Your task:
Using the material below, print the line that contains "O 2.15 5.95 9.105", the line that contains "O 2.458 6.844 10.498", and every line in between, exactly and nothing else.

Task input:
Relaxed surfaces of Mg2MnNb2O8 (C2/c)

Miller indices refer to the conventional cell with roughly a = 19.4 Å, b = 6.1 Å, c = 5.2 Å, beta = 90.3°. A slab's termination, or an adsorbate's site, needn't be the most stable one. Unless it was free, the lattice is the bulk crystal's, which may come from another functional.

A (100) slab (8 Mg, 4 Mn, 8 Nb and 32 O atoms), relaxed in r2SCAN+U:
52
Lattice="5.1538 0 0 0 5.9773 0 0 0 34.0052" pbc="T T F"
Mn 3.915 5.115 7.924
O 3.161 0.822 8.423
O 0.627 5.106 8.445
O 0.377 2.386 8.844
O 2.989 3.609 8.766
Nb 3.872 1.97 9.622
Nb 1.266 3.942 9.684
O 2.362 2.369 10.984
O 4.933 3.652 11.042
O 4.57 0.857 11.059
O 2.008 5.112 11.073
Mg 1.293 0.849 11.77
Mg 3.856 5.164 11.85
Mg 3.893 2.174 12.566
Mg 1.317 3.849 12.611
O 0.61 2.123 13.303
O 3.185 3.865 13.337
O 2.823 0.64 13.369
O 0.242 5.357 13.399
Nb 1.35 1.02 14.722
Nb 3.93 4.971 14.758
O 4.801 0.643 15.604
O 2.222 5.356 15.605
O 2.121 2.245 15.823
O 4.703 3.74 15.843
Mn 3.887 2.018 17.002
Mn 1.321 3.96 17.008
O 0.505 2.239 18.166
O 3.087 3.733 18.187
O 2.985 0.623 18.405
O 0.407 5.336 18.406
Nb 1.277 1.007 19.252
Nb 3.858 4.958 19.288
O 4.965 0.621 20.611
O 2.385 5.338 20.64
O 2.022 2.114 20.673
O 4.597 3.855 20.706
Mg 3.891 2.13 21.399
Mg 1.314 3.805 21.444
Mg 1.351 0.815 22.16
Mg 3.914 5.129 22.24
O 3.199 0.867 22.937
O 0.637 5.122 22.95
O 0.273 2.327 22.968
O 2.845 3.61 23.026
Nb 3.941 2.037 24.326
Nb 1.335 4.008 24.387
O 2.218 2.37 25.244
O 4.829 3.593 25.165
O 4.58 0.874 25.566
O 2.047 5.156 25.586
Mn 1.292 0.863 26.086

A (100) slab (8 Mg, 4 Mn, 8 Nb and 32 O atoms), relaxed in r2SCAN+U:
52
Lattice="5.1538 0 0 0 5.9773 0 0 0 33.2164" pbc="T T F"
Mg 3.959 5.054 7.855
O 3.151 0.749 8.178
O 0.665 5.057 8.165
O 0.388 2.283 8.336
O 2.977 3.538 8.365
Mg 1.372 0.695 9.041
Nb 3.954 2.014 9.35
Nb 1.33 3.837 9.491
O 2.168 2.16 10.365
O 4.823 0.748 10.493
O 4.804 3.612 10.455
O 2.089 5.225 10.51
Mn 3.883 5.072 11.703
Mn 1.261 1.003 11.927
O 3.099 0.794 12.955
O 0.475 5.277 12.968
O 0.388 2.414 13.232
O 2.954 3.679 13.189
Nb 3.824 2.043 14.062
Nb 1.26 4.065 14.07
O 2.359 2.426 15.419
O 4.941 3.69 15.429
O 4.568 0.942 15.489
O 1.995 5.179 15.482
Mg 1.284 0.907 16.215
Mg 3.863 5.212 16.214
Mg 3.895 2.223 17.002
Mg 1.319 3.896 17.001
O 0.609 2.19 17.735
O 3.189 3.931 17.728
O 2.817 0.701 17.787
O 0.245 5.415 17.797
Nb 1.344 1.076 19.146
Nb 3.934 5.032 19.154
O 4.803 0.69 20.028
O 2.216 5.402 19.985
O 2.129 2.289 20.248
O 4.659 3.783 20.261
Mn 1.342 3.992 21.289
Mn 3.875 2.083 21.513
O 0.515 2.236 22.706
O 2.935 3.737 22.723
O 2.954 0.624 22.762
O 0.436 5.148 22.852
Nb 1.274 0.848 23.725
Nb 3.803 5.003 23.866
Mg 1.232 3.683 24.176
O 4.781 0.549 24.851
O 2.216 5.272 24.88
O 4.606 3.738 25.038
O 1.938 2.068 25.051
Mg 3.799 2.065 25.362

A (010) slab (16 Mg, 8 Mn, 16 Nb and 64 O atoms), relaxed in r2SCAN+U:
104
Lattice="5.1538 0 0 -0.0536 19.2252 0 0 0 25.4737" pbc="T T F"
O 5.079 1.263 7.4
O 2.599 17.963 7.4
O 2.173 3.504 7.473
O 2.774 8.35 7.505
O 4.903 10.875 7.505
O 0.35 15.721 7.473
O 4.372 5.881 7.614
O 3.305 13.344 7.614
Mg 0.983 5.132 7.76
Mg 1.54 14.093 7.76
Mn 1.262 9.613 7.962
Nb 1.097 2.205 8.369
Nb 1.426 17.02 8.369
Mn 3.865 0 8.558
Nb 3.664 7.301 8.671
Nb 4.014 11.924 8.671
Mg 3.506 4.37 8.771
Mg 4.171 14.855 8.771
O 0.18 3.744 9.076
O 2.15 5.95 9.105
O 0.2 8.219 9.073
O 2.323 11.006 9.073
O 0.373 13.276 9.105
O 2.344 15.481 9.076
O 2.265 1.113 9.296
O 0.258 18.112 9.296
O 2.79 8.225 10.331
O 4.887 11 10.331
O 4.824 1.38 10.382
O 4.747 6.098 10.419
O 2.93 13.128 10.419
O 2.854 17.845 10.382
O 2.912 3.687 10.593
O 4.765 15.538 10.593
Mg 1.078 4.538 10.654
Mg 1.446 14.688 10.654
Nb 1.089 7.407 10.754
Nb 1.434 11.818 10.754
Mn 1.288 0 10.922
Nb 3.848 2.32 11.622
Nb 3.829 16.905 11.622
Mn 3.839 9.613 11.7
Mg 3.652 5.267 11.877
O 1.806 5.99 11.879
O 0.717 13.235 11.879
Mg 4.025 13.959 11.877
O 0.392 8.494 12.015
O 2.131 10.732 12.015
O 5.141 3.73 12.116
O 2.536 15.496 12.116
O 2.239 1.407 12.224
O 0.285 17.818 12.224
O 4.816 1.407 13.248
O 2.861 17.818 13.248
O 2.565 3.73 13.356
O -0.041 15.496 13.356
O 2.969 8.494 13.461
O 4.708 10.732 13.461
Mg 1.076 5.268 13.598
O 4.383 5.99 13.595
O 3.294 13.235 13.595
Mg 1.447 13.958 13.598
Mn 1.262 9.613 13.776
Nb 1.271 2.32 13.85
Nb 1.252 16.905 13.85
Mn 3.865 0 14.552
Nb 3.667 7.406 14.722
Nb 4.011 11.819 14.722
Mg 3.655 4.536 14.819
Mg 4.022 14.689 14.819
O 0.336 3.687 14.88
O 2.187 15.538 14.88
O 2.246 1.379 15.09
O 2.171 6.097 15.056
O 0.214 8.224 15.145
O 2.31 11.001 15.145
O 0.352 13.129 15.056
O 0.278 17.846 15.09
O 4.841 1.113 16.179
O 2.836 18.112 16.179
O 2.757 3.744 16.397
O 4.728 5.949 16.37
O 2.778 8.218 16.403
O 4.9 11.007 16.403
O 2.949 13.276 16.37
O 4.921 15.481 16.397
Mg 0.929 4.37 16.702
Mg 1.594 14.855 16.702
Nb 1.087 7.301 16.805
Nb 1.436 11.924 16.805
Mn 1.288 0 16.917
Nb 3.675 2.206 17.105
Nb 4.003 17.019 17.105
Mn 3.839 9.613 17.513
Mg 3.561 5.132 17.715
Mg 4.116 14.093 17.715
O 1.795 5.88 17.861
O 0.728 13.345 17.861
O 4.751 3.504 18.001
O 0.197 8.35 17.971
O 2.326 10.875 17.971
O 2.927 15.722 18.001
O 2.5 1.265 18.073
O 0.023 17.961 18.073

A (201) slab (12 Mg, 6 Mn, 12 Nb and 48 O atoms), relaxed in r2SCAN+U:
78
Lattice="5.9773 0 0 -2.9887 10.9198 0 0 0 29.109" pbc="T T F"
O -0.381 8.546 7.116
O 5.005 0.04 7.679
O 2.23 7.914 7.908
Nb 1.011 9.414 7.948
O -0.555 10.911 8.247
Mg -1.846 8.116 8.297
Mn 4.973 1.623 8.888
O 2.615 4.878 8.858
Mg 1.324 6.437 8.916
O -0.767 6.602 9.471
O -0.873 3.63 9.623
O 0.671 9.187 9.834
Nb 4.046 5.111 9.95
Nb 1.975 0.006 9.975
O -2.041 9.24 9.969
O 0.687 1.343 10.095
O 3.588 1.174 10.422
O 2.458 6.844 10.498
Mg 2.275 8.842 10.992
Mn 0.764 2.999 11.249
Mg -0.737 8.222 11.163
O 3.652 5.023 11.849
O 0.733 4.925 11.983
O -0.605 10.36 11.99
Nb 3.939 1.059 12.327
Nb 1.979 6.241 12.285
O 0.862 7.818 12.303
O 2.119 10.422 12.274
O 5.155 2.434 12.482
O 3.697 7.986 12.6
O 2.292 2.285 12.665
Mg -2.146 10.095 13.245
Mn -1.044 4.29 13.431
Mg 0.825 9.376 13.558
O 2.428 6.262 14.175
O 3.597 0.601 14.256
O -0.687 6.13 14.402
O 0.846 0.708 14.536
Nb -1.912 7.472 14.529
Nb 1.911 2.318 14.572
O -0.847 9.082 14.565
O 0.686 3.661 14.7
O 2.38 9.189 14.845
O 3.548 3.528 14.926
Mg 5.151 0.415 15.543
Mn 1.043 5.501 15.67
Mg -0.844 10.615 15.856
O 3.684 7.505 16.436
O 2.279 1.804 16.501
O 0.822 7.356 16.619
O 5.114 1.973 16.798
Nb 3.997 3.55 16.816
Nb 2.038 8.732 16.775
O 0.868 10.288 16.827
O -0.734 4.866 17.119
O -2.385 10.351 17.111
O 2.325 4.768 17.253
Mg 0.735 1.567 17.937
Mn -0.765 6.791 17.853
Mg 3.702 0.949 18.109
O 3.518 2.947 18.604
O 2.388 8.617 18.679
O -0.688 8.448 19.006
O 2.04 0.55 19.133
Nb -1.975 9.785 19.127
Nb 1.931 4.68 19.152
O 5.305 0.604 19.267
O 0.872 6.16 19.478
O 0.766 3.188 19.63
Mg 4.653 3.353 20.186
O 3.361 4.912 20.243
Mn 1.003 8.167 20.213
Mg 1.845 1.675 20.804
O -2.435 9.8 20.855
Nb 4.965 0.377 21.153
O 3.746 1.877 21.194
O 0.972 9.75 21.422
O 0.38 1.244 21.985

A (001) slab (8 Mg, 4 Mn, 8 Nb and 32 O atoms), relaxed in r2SCAN+U:
52
Lattice="5.9773 0 0 -2.9887 9.6127 0 0 0 24.6352" pbc="T T F"
O 2.795 2.532 7.309
O -0.563 6.662 7.478
O 5.53 1.322 7.65
O 2.076 5.632 7.814
Mg 1.328 3.733 8.045
Mg 4.005 5.588 8.325
Nb 4.198 2.283 8.446
Mn -2.232 9.501 8.55
Nb 0.899 6.941 8.553
O -0.745 3.913 8.736
O 2.059 8.399 8.941
O -0.747 8.322 9.484
O 2.453 3.613 9.661
O 3.69 1.371 10.066
O 0.755 1.219 10.173
O 0.617 6.039 10.183
O 3.878 5.976 10.283
Mg -0.783 4.506 10.922
Nb 1.992 2.279 11.006
Mn 1.959 9.543 10.96
Mg 2.242 5.152 11.054
Nb -1.095 7.444 11.128
O 0.86 3.674 11.738
O -2.381 8.484 11.874
O 3.693 3.616 12.044
O 0.555 8.289 11.976
O -0.703 6.036 12.592
O 2.435 1.363 12.661
O 5.371 1.168 12.763
O 2.13 5.979 12.898
Nb 4.085 2.208 13.509
Mg 0.749 4.5 13.583
Nb 0.998 7.373 13.631
Mn 1.031 0.109 13.678
Mg 3.773 5.146 13.716
O -0.888 3.676 14.354
O 2.374 3.613 14.454
O 2.235 8.433 14.464
O -0.699 8.281 14.57
O 0.537 6.039 14.976
O 3.737 1.33 15.153
O 0.931 1.253 15.697
O 3.735 5.739 15.9
Mn 5.223 0.151 16.087
Nb 2.091 2.711 16.085
Nb -1.208 7.369 16.191
Mg -1.014 4.064 16.312
Mg 1.662 5.919 16.592
O 0.915 4.021 16.823
O -2.541 8.329 16.987
O 3.553 2.99 17.159
O 0.194 7.12 17.328

A (311) slab (16 Mg, 8 Mn, 16 Nb and 64 O atoms), relaxed in r2SCAN+U:
104
Lattice="7.8924 0 0 -1.1195 11.2659 0 0 0 29.7543" pbc="T T F"
O 7.566 1.346 7.67
O 4.983 2.631 8.305
Mg 1.047 0.214 8.615
O 3.23 8.127 8.622
Mg 2.405 9.974 8.675
O 2.977 0.654 8.886
O 0.52 9.559 8.925
Nb 6.703 2.163 9.046
O 2.267 3.569 8.974
Nb 3.525 2.414 9.548
O 7.296 3.881 9.488
Mn 1.111 5.063 9.721
O -0.108 6.739 9.871
O -0.017 0.865 10.107
O 5.98 9.055 10.105
Mn 6.012 5.244 10.302
O 3.533 10.099 10.334
Nb 3.726 8.128 10.357
Nb -0.16 8.527 10.409
O 5.428 1.427 10.514
Mg 5.332 10.846 10.638
O 4.289 3.978 10.765
O 4.873 6.751 10.849
O 2.113 7.789 11.244
Mg 2.356 11.249 11.324
O 2.761 1.871 11.39
O 0.599 10.3 11.55
O 1.584 4.624 11.709
Mg 0.91 1.079 11.806
O 6.698 5.168 12.295
Nb 3.394 4.069 12.443
O -0.636 8.264 12.385
Mg 5.864 1.621 12.521
O 5.868 11.018 12.537
O -0.238 2.495 12.657
Mn 5.662 6.932 12.914
O 4.434 0.135 13.039
O 4.254 8.62 13.044
Nb 0.212 4.328 13.098
O 3.803 5.688 13.151
O 4.632 2.907 13.391
Mn 2.398 7.324 13.376
Nb -0.005 9.823 13.434
O 1.488 0.484 13.718
Mg 3.215 1.453 13.923
O 2.085 3.305 13.888
Nb 4.63 10.229 13.869
O 0.844 6.003 14.123
O 1.421 9.026 14.22
Mg 0.266 1.808 14.592
O 6.424 9.687 14.728
O 6.279 1.133 14.839
O 7.375 3.89 14.909
O 6.111 6.602 15.02
Mg 5.495 3.215 15.156
O 3.221 7.263 15.528
O 3.798 10.286 15.625
Mg 2.547 3.57 15.824
O 3.677 1.718 15.86
Nb 0.012 6.06 15.878
O 4.273 4.539 16.03
Nb 4.647 6.466 16.313
O 1.13 2.116 16.356
Mn 2.244 8.965 16.371
Nb 5.55 0.694 16.65
O 0.839 10.601 16.597
O 1.328 4.888 16.708
O 0.388 7.669 16.704
Mn 6.873 9.357 16.833
O 6 2.528 17.091
Mg -0.102 3.401 17.226
O 6.666 5.27 17.211
Nb 2.368 0.953 17.304
O 5.278 8.025 17.362
O 5.837 11.121 17.453
Mg 4.852 3.945 17.942
O 4.178 0.399 18.038
O 4.044 5.989 18.198
O 3 3.153 18.358
Mg 2.287 5.04 18.423
O 2.529 8.5 18.503
O -0.23 9.538 18.898
O 1.473 1.045 18.983
Mg 7.203 5.442 19.11
O 0.333 3.596 19.234
Nb 4.803 7.762 19.339
O 1.11 6.19 19.413
Nb 0.916 8.161 19.39
Mn 6.524 11.045 19.446
O 5.778 4.158 19.641
O 6.555 7.233 19.642
O 4.75 9.549 19.877
Mn 3.531 11.225 20.026
Nb 2.237 2.609 20.2
O 6.358 1.142 20.259
Nb 6.95 2.859 20.701
O 3.495 1.454 20.773
O 4.122 6.73 20.822
O 2.785 4.369 20.864
Mg 4.715 4.809 21.133
Mg 2.237 6.315 21.072
O 1.412 8.162 21.126
O 0.779 2.391 21.442
O 6.088 3.676 22.077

Written answer:
O 2.15 5.95 9.105
O 0.2 8.219 9.073
O 2.323 11.006 9.073
O 0.373 13.276 9.105
O 2.344 15.481 9.076
O 2.265 1.113 9.296
O 0.258 18.112 9.296
O 2.79 8.225 10.331
O 4.887 11 10.331
O 4.824 1.38 10.382
O 4.747 6.098 10.419
O 2.93 13.128 10.419
O 2.854 17.845 10.382
O 2.912 3.687 10.593
O 4.765 15.538 10.593
Mg 1.078 4.538 10.654
Mg 1.446 14.688 10.654
Nb 1.089 7.407 10.754
Nb 1.434 11.818 10.754
Mn 1.288 0 10.922
Nb 3.848 2.32 11.622
Nb 3.829 16.905 11.622
Mn 3.839 9.613 11.7
Mg 3.652 5.267 11.877
O 1.806 5.99 11.879
O 0.717 13.235 11.879
Mg 4.025 13.959 11.877
O 0.392 8.494 12.015
O 2.131 10.732 12.015
O 5.141 3.73 12.116
O 2.536 15.496 12.116
O 2.239 1.407 12.224
O 0.285 17.818 12.224
O 4.816 1.407 13.248
O 2.861 17.818 13.248
O 2.565 3.73 13.356
O -0.041 15.496 13.356
O 2.969 8.494 13.461
O 4.708 10.732 13.461
Mg 1.076 5.268 13.598
O 4.383 5.99 13.595
O 3.294 13.235 13.595
Mg 1.447 13.958 13.598
Mn 1.262 9.613 13.776
Nb 1.271 2.32 13.85
Nb 1.252 16.905 13.85
Mn 3.865 0 14.552
Nb 3.667 7.406 14.722
Nb 4.011 11.819 14.722
Mg 3.655 4.536 14.819
Mg 4.022 14.689 14.819
O 0.336 3.687 14.88
O 2.187 15.538 14.88
O 2.246 1.379 15.09
O 2.171 6.097 15.056
O 0.214 8.224 15.145
O 2.31 11.001 15.145
O 0.352 13.129 15.056
O 0.278 17.846 15.09
O 4.841 1.113 16.179
O 2.836 18.112 16.179
O 2.757 3.744 16.397
O 4.728 5.949 16.37
O 2.778 8.218 16.403
O 4.9 11.007 16.403
O 2.949 13.276 16.37
O 4.921 15.481 16.397
Mg 0.929 4.37 16.702
Mg 1.594 14.855 16.702
Nb 1.087 7.301 16.805
Nb 1.436 11.924 16.805
Mn 1.288 0 16.917
Nb 3.675 2.206 17.105
Nb 4.003 17.019 17.105
Mn 3.839 9.613 17.513
Mg 3.561 5.132 17.715
Mg 4.116 14.093 17.715
O 1.795 5.88 17.861
O 0.728 13.345 17.861
O 4.751 3.504 18.001
O 0.197 8.35 17.971
O 2.326 10.875 17.971
O 2.927 15.722 18.001
O 2.5 1.265 18.073
O 0.023 17.961 18.073

A (201) slab (12 Mg, 6 Mn, 12 Nb and 48 O atoms), relaxed in r2SCAN+U:
78
Lattice="5.9773 0 0 -2.9887 10.9198 0 0 0 29.109" pbc="T T F"
O -0.381 8.546 7.116
O 5.005 0.04 7.679
O 2.23 7.914 7.908
Nb 1.011 9.414 7.948
O -0.555 10.911 8.247
Mg -1.846 8.116 8.297
Mn 4.973 1.623 8.888
O 2.615 4.878 8.858
Mg 1.324 6.437 8.916
O -0.767 6.602 9.471
O -0.873 3.63 9.623
O 0.671 9.187 9.834
Nb 4.046 5.111 9.95
Nb 1.975 0.006 9.975
O -2.041 9.24 9.969
O 0.687 1.343 10.095
O 3.588 1.174 10.422
O 2.458 6.844 10.498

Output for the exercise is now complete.